_Problem details_:
All the data below needs to be retyped exactly as shown.

•••••

Simulation summary

formula, case, functional, remark, result
aqueous cleavage of the Si-O bond of Si(C2H5)(OH)2-OSiH3 (a cluster model of a low-k film or a silane's monolayer) by HF2⁻, "associative attack at 1 molar etchant, with 3 more water molecules included explicitly", ωB97M-V/SMD//B3LYP-D4, this method missed its lab check; the change with temperature is unreliable; a lower path may exist, activation free energy at 80 °C (largest rise from the reactants or any earlier minimum) 73.0 kJ mol⁻¹; log10 of the per-bond transition state theory rate in s⁻¹ at 80 °C in 1 M etchant 2.1
the aqueous cleavage of the Si-Si bond of SiF-Si across the dimer of a nine-atom cage cut from Si(100) and capped with H (a cluster model of silicon) by HF, "3 further explicit waters, etchant at 1 mol/L, associative path", ωB97M-V/SMD//B3LYP-D4, this method missed its lab check; the change with temperature is unreliable, activation free energy at 80 °C (largest rise from the reactants or any earlier minimum) 76.3 kJ mol⁻¹; log10 of the per-bond transition state theory rate in s⁻¹ at 80 °C in 1 M etchant 1.6
wet-etch step in which aqueous F⁻ breaks the Si-H bond on silicon (modeled as the cluster Si(SiH3)(OH)2-H), "associative attack at 1 molar etchant, with 3 more water molecules included explicitly", ωB97M-V/SMD//B3LYP-D4, this method missed its lab check; the change with temperature is unreliable, activation free energy at 80 °C (largest rise from the reactants or any earlier minimum) 79.8 kJ mol⁻¹; log10 of the per-bond transition state theory rate in s⁻¹ at 80 °C in 1 M etchant 1.1
aqueous cleavage of the Si-F bond of Si(OH)3-F by water (helped by F⁻), "associative attack at 1 molar etchant, with 3 more water molecules included explicitly", ωB97M-V/SMD//B3LYP-D4, this method missed its lab check; the change with temperature is unreliable, activation free energy at 80 °C (largest rise from the reactants or any earlier minimum) 66.8 kJ mol⁻¹; log10 of the per-bond transition state theory rate in s⁻¹ at 80 °C in 1 M etchant 3.0
"aqueous Si–O hydrolysis (cluster: Si(OSiH3)2F-OSiH3, model for: SiO2, reagent: H2O, assisting species: HF)", "associative attack at 1 molar etchant, with 3 more water molecules included explicitly", ωB97M-V/SMD//B3LYP-D4, this method missed its lab check; the change with temperature is unreliable, activation free energy at 80 °C (largest rise from the reactants or any earlier minimum) 82.2 kJ mol⁻¹; log10 of the per-bond transition state theory rate in s⁻¹ at 80 °C in 1 M etchant 0.7
breaking of the Si-O bond in Si(OH)3-OB(OH)3⁻ (a model cluster for borosilicate glass) by OH⁻ in aqueous solution, "associative attack at 1 molar etchant, with 3 more water molecules included explicitly", ωB97M-V/SMD//B3LYP-D4, this method missed its lab check; the change with temperature is unreliable; continuum solvation is poor at so high a charge, activation free energy at 80 °C (largest rise from the reactants or any earlier minimum) 69.8 kJ mol⁻¹; log10 of the per-bond transition state theory rate in s⁻¹ at 80 °C in 1 M etchant 2.5
"Si-F hydrolysis (aq., HF-assisted, Si(SiH3)3-F cluster for post-halogen-etch Si)", "associative attack at 1 molar etchant, with 3 more water molecules included explicitly", ωB97M-V/SMD//B3LYP-D4, this method missed its lab check; the change with temperature is unreliable, activation free energy at 80 °C (largest rise from the reactants or any earlier minimum) 79.3 kJ mol⁻¹; log10 of the per-bond transition state theory rate in s⁻¹ at 80 °C in 1 M etchant 1.1
aqueous cleavage of the Si-Si bond of SiH2-SiH2 in the ring SiH2(SiH2)3 (a cluster model of amorphous silicon) by F⁻, "associative attack at 1 molar etchant, with 3 more water molecules included explicitly", ωB97M-V/SMD//B3LYP-D4, this method missed its lab check; the change with temperature is unreliable, activation free energy at 80 °C (largest rise from the reactants or any earlier minimum) 60.2 kJ mol⁻¹; log10 of the per-bond transition state theory rate in s⁻¹ at 80 °C in 1 M etchant 4.0
Si–O bond cleavage in the silicon oxynitride cluster model Si(NHSiH3)(OSiH3)(OH)-OSiH3 by HF together with H3O⁺ in aqueous solution, "reactants plus 3 explicit H2O, preformed etchant complex conc. 1 M, associative mechanism", ωB97M-V/SMD//B3LYP-D4, this method missed its lab check; the change with temperature is unreliable, activation free energy at 80 °C (largest rise from the reactants or any earlier minimum) 40.7 kJ mol⁻¹; log10 of the Eyring rate constant per bond (s⁻¹) at 80 °C and 1 M preassociated etchant 6.8
aqueous cleavage of the Si-O bond of Si(OSi(OH)3)F2-OSi(OH)3 (a cluster model of SiO2) by OH⁻, "associative attack at 1 molar etchant, with 3 more water molecules included explicitly", ωB97M-V/SMD//B3LYP-D4, this method missed its lab check; the change with temperature is unreliable, activation free energy at 80 °C (largest rise from the reactants or any earlier minimum) 51.6 kJ mol⁻¹; log10 of the per-bond transition state theory rate in s⁻¹ at 80 °C in 1 M etchant 5.2
cleavage of the Si–N bond of the silicon nitride cluster model Si(OH)3-N(SiH3)2 by HCl in aqueous solution, "reactants plus 3 explicit H2O, preformed etchant complex conc. 1 M, direct non-adduct route", ωB97M-V/SMD//B3LYP-D4, this method missed its lab check; the change with temperature is unreliable; ωB97M-V's Si-N barriers are far below those from measured etch rates, activation free energy at 80 °C (largest rise from the reactants or any earlier minimum) 64.0 kJ mol⁻¹; log10 of the Eyring rate constant per bond (s⁻¹) at 80 °C and 1 M preassociated etchant 3.4
the aqueous cleavage of the Al-N bond of Al(OH)2(H2O)-NHAl(OH)2(H2O) (a cluster model of AlN) by HF2⁻ with NH4⁺, "3 further explicit waters, etchant at 1 mol/L, its parts already together, a path on which the metal first binds the new group", ωB97M-V/SMD//B3LYP-D4, "this method missed its lab check; the change with temperature is unreliable; the metal has fewer neighbors than in many solids, so may react far more easily than its film; the metal may hold too few waters; ωB97M-V's barriers on metals are below measured ones; forms with a further bridge, which can be much lower, were left out", activation free energy at 80 °C (largest rise from the reactants or any earlier minimum) 41.5 kJ mol⁻¹; log10 of the Eyring rate constant per bond (s⁻¹) at 80 °C and 1 M preassociated etchant 6.7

•••••

_Completed task_:
Simulation summary

formula, case, functional, remark, result
aqueous cleavage of the Si-O bond of Si(C2H5)(OH)2-OSiH3 (a cluster model of a low-k film or a silane's monolayer) by HF2⁻, "associative attack at 1 molar etchant, with 3 more water molecules included explicitly", ωB97M-V/SMD//B3LYP-D4, this method missed its lab check; the change with temperature is unreliable; a lower path may exist, activation free energy at 80 °C (largest rise from the reactants or any earlier minimum) 73.0 kJ mol⁻¹; log10 of the per-bond transition state theory rate in s⁻¹ at 80 °C in 1 M etchant 2.1
the aqueous cleavage of the Si-Si bond of SiF-Si across the dimer of a nine-atom cage cut from Si(100) and capped with H (a cluster model of silicon) by HF, "3 further explicit waters, etchant at 1 mol/L, associative path", ωB97M-V/SMD//B3LYP-D4, this method missed its lab check; the change with temperature is unreliable, activation free energy at 80 °C (largest rise from the reactants or any earlier minimum) 76.3 kJ mol⁻¹; log10 of the per-bond transition state theory rate in s⁻¹ at 80 °C in 1 M etchant 1.6
wet-etch step in which aqueous F⁻ breaks the Si-H bond on silicon (modeled as the cluster Si(SiH3)(OH)2-H), "associative attack at 1 molar etchant, with 3 more water molecules included explicitly", ωB97M-V/SMD//B3LYP-D4, this method missed its lab check; the change with temperature is unreliable, activation free energy at 80 °C (largest rise from the reactants or any earlier minimum) 79.8 kJ mol⁻¹; log10 of the per-bond transition state theory rate in s⁻¹ at 80 °C in 1 M etchant 1.1
aqueous cleavage of the Si-F bond of Si(OH)3-F by water (helped by F⁻), "associative attack at 1 molar etchant, with 3 more water molecules included explicitly", ωB97M-V/SMD//B3LYP-D4, this method missed its lab check; the change with temperature is unreliable, activation free energy at 80 °C (largest rise from the reactants or any earlier minimum) 66.8 kJ mol⁻¹; log10 of the per-bond transition state theory rate in s⁻¹ at 80 °C in 1 M etchant 3.0
"aqueous Si–O hydrolysis (cluster: Si(OSiH3)2F-OSiH3, model for: SiO2, reagent: H2O, assisting species: HF)", "associative attack at 1 molar etchant, with 3 more water molecules included explicitly", ωB97M-V/SMD//B3LYP-D4, this method missed its lab check; the change with temperature is unreliable, activation free energy at 80 °C (largest rise from the reactants or any earlier minimum) 82.2 kJ mol⁻¹; log10 of the per-bond transition state theory rate in s⁻¹ at 80 °C in 1 M etchant 0.7
breaking of the Si-O bond in Si(OH)3-OB(OH)3⁻ (a model cluster for borosilicate glass) by OH⁻ in aqueous solution, "associative attack at 1 molar etchant, with 3 more water molecules included explicitly", ωB97M-V/SMD//B3LYP-D4, this method missed its lab check; the change with temperature is unreliable; continuum solvation is poor at so high a charge, activation free energy at 80 °C (largest rise from the reactants or any earlier minimum) 69.8 kJ mol⁻¹; log10 of the per-bond transition state theory rate in s⁻¹ at 80 °C in 1 M etchant 2.5
"Si-F hydrolysis (aq., HF-assisted, Si(SiH3)3-F cluster for post-halogen-etch Si)", "associative attack at 1 molar etchant, with 3 more water molecules included explicitly", ωB97M-V/SMD//B3LYP-D4, this method missed its lab check; the change with temperature is unreliable, activation free energy at 80 °C (largest rise from the reactants or any earlier minimum) 79.3 kJ mol⁻¹; log10 of the per-bond transition state theory rate in s⁻¹ at 80 °C in 1 M etchant 1.1
aqueous cleavage of the Si-Si bond of SiH2-SiH2 in the ring SiH2(SiH2)3 (a cluster model of amorphous silicon) by F⁻, "associative attack at 1 molar etchant, with 3 more water molecules included explicitly", ωB97M-V/SMD//B3LYP-D4, this method missed its lab check; the change with temperature is unreliable, activation free energy at 80 °C (largest rise from the reactants or any earlier minimum) 60.2 kJ mol⁻¹; log10 of the per-bond transition state theory rate in s⁻¹ at 80 °C in 1 M etchant 4.0
Si–O bond cleavage in the silicon oxynitride cluster model Si(NHSiH3)(OSiH3)(OH)-OSiH3 by HF together with H3O⁺ in aqueous solution, "reactants plus 3 explicit H2O, preformed etchant complex conc. 1 M, associative mechanism", ωB97M-V/SMD//B3LYP-D4, this method missed its lab check; the change with temperature is unreliable, activation free energy at 80 °C (largest rise from the reactants or any earlier minimum) 40.7 kJ mol⁻¹; log10 of the Eyring rate constant per bond (s⁻¹) at 80 °C and 1 M preassociated etchant 6.8
aqueous cleavage of the Si-O bond of Si(OSi(OH)3)F2-OSi(OH)3 (a cluster model of SiO2) by OH⁻, "associative attack at 1 molar etchant, with 3 more water molecules included explicitly", ωB97M-V/SMD//B3LYP-D4, this method missed its lab check; the change with temperature is unreliable, activation free energy at 80 °C (largest rise from the reactants or any earlier minimum) 51.6 kJ mol⁻¹; log10 of the per-bond transition state theory rate in s⁻¹ at 80 °C in 1 M etchant 5.2
cleavage of the Si–N bond of the silicon nitride cluster model Si(OH)3-N(SiH3)2 by HCl in aqueous solution, "reactants plus 3 explicit H2O, preformed etchant complex conc. 1 M, direct non-adduct route", ωB97M-V/SMD//B3LYP-D4, this method missed its lab check; the change with temperature is unreliable; ωB97M-V's Si-N barriers are far below those from measured etch rates, activation free energy at 80 °C (largest rise from the reactants or any earlier minimum) 64.0 kJ mol⁻¹; log10 of the Eyring rate constant per bond (s⁻¹) at 80 °C and 1 M preassociated etchant 3.4
the aqueous cleavage of the Al-N bond of Al(OH)2(H2O)-NHAl(OH)2(H2O) (a cluster model of AlN) by HF2⁻ with NH4⁺, "3 further explicit waters, etchant at 1 mol/L, its parts already together, a path on which the metal first binds the new group", ωB97M-V/SMD//B3LYP-D4, "this method missed its lab check; the change with temperature is unreliable; the metal has fewer neighbors than in many solids, so may react far more easily than its film; the metal may hold too few waters; ωB97M-V's barriers on metals are below measured ones; forms with a further bridge, which can be much lower, were left out", activation free energy at 80 °C (largest rise from the reactants or any earlier minimum) 41.5 kJ mol⁻¹; log10 of the Eyring rate constant per bond (s⁻¹) at 80 °C and 1 M preassociated etchant 6.7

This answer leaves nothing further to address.